* **DIRECTIONS**: For the entries below, say how many lines hold the word "machine", with the number as the only reply.

* **EXTRACTED INFORMATION**:
Calculated properties

Calculations on CO-covered Ru(0001) (simulation cell of 1.02 nm² in the surface plane) with r2SCAN+rVV10//rev-vdW-DF2 (remark: the surface itself rearranges; at best metastable in rev-vdW-DF2; a forced packing, past saturation) yield an integral adsorption energy per adsorbate at 19.6 nm⁻² (negative if bound) of -0.54 eV.

Calculations on C$_{6}$H$_{6}$-covered Mo(321) (simulation cell of 1.67 nm² in the surface plane) with optB88-vdW//rev-vdW-DF2 (remark: not checked against measurements) yield an integral adsorption energy per adsorbate at 0.6 nm⁻² (negative if bound) of -2.28 eV, an integral adsorption energy per adsorbate at 1.2 nm⁻² (negative if bound) of -2.26 eV, an integral adsorption energy per adsorbate at 1.8 nm⁻² (negative if bound) of -2.25 eV and an integral adsorption energy per adsorbate at 2.4 nm⁻² (negative if bound) of -2.12 eV.

Calculations on an adlayer of NO on Si-terminated hexagonal MoSi2(10-11) (1.07 nm² cell) with rev-vdW-DF2 (remark: not checked against measurements) yield an integral adsorption energy per adsorbate at 1.9 nm⁻² (negative if bound) of -2.46 eV and an integral adsorption energy per adsorbate at 2.8 nm⁻² (negative if bound) of -2.40 eV.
First-principles data

crystal & symmetry & system & method & result \\
\hline
rhombohedral NaNCO & R3m & (11-20) face, 3.5 Å slab & r2SCAN+rVV10 & ionization potential 6.89 eV \\
Al & Fm-3m & (110) surface, 5.6 Å film & PBEsol & density of states within about 0.2 eV of the Fermi level 0.440 states/eV per atom \\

Crystal & Space group & Case & Method & Remark & Result \\
\hline
WLi$_{3}$O$_{3}$F$_{3}$ & R3, no. 146 & - & DFT-PBEsol & - & elastic Debye temperature θ$_{D}$ 401.2 K \\
Co$_{3}$Si & Fm$\bar{3}$m, no. 225 & - & PBEsol+SOC & - & density of states N(E) averaged over approximately E$_{F}$ ± 0.2 eV 1.403 states/eV per atom; maximum spin magnetic moment on a single atom 1.444 μB; largest magnitude of the atomic orbital moment μ$_{L}$ 0.124 μB \\
Zr$_{4}$CO & P2/m, no. 10 & - & DFT-HSE06 & - & bulk modulus K 151 GPa \\
PdCaO$_{3}$ & Cmcm, no. 63 & - & TASK & - & electron effective mass m* 1.13 m_0 \\
Sn$_{2}$CdCaO$_{6}$ & Imm2, no. 44 & - & SevenNet-0+D3(BJ) (machine-learned potential) & - & lowest zone-centre optic mode frequency (negative when imaginary) 46.76 cm-1 \\
ordered In0.5Ga0.25Al0.25P & Cm & - & PET-OMAD-S (machine-learned potential) & without LO-TO splitting & highest phonon wavenumber at q = 0 (without LO–TO splitting) 414 cm-1 \\
GaZn$_{3}$La & I4mm, no. 107 & - & WC & - & average volume per atom 18.7 Å³/atom \\
Zn$_{2}$MgF$_{6}$ & P$\bar{3}$1m, no. 162 & at a pressure of 16 GPa & DFT-r2SCAN & - & relative change in volume ΔV/V$_{0}$ -11.14 % \\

* **REPLY TO THE TASK**: 2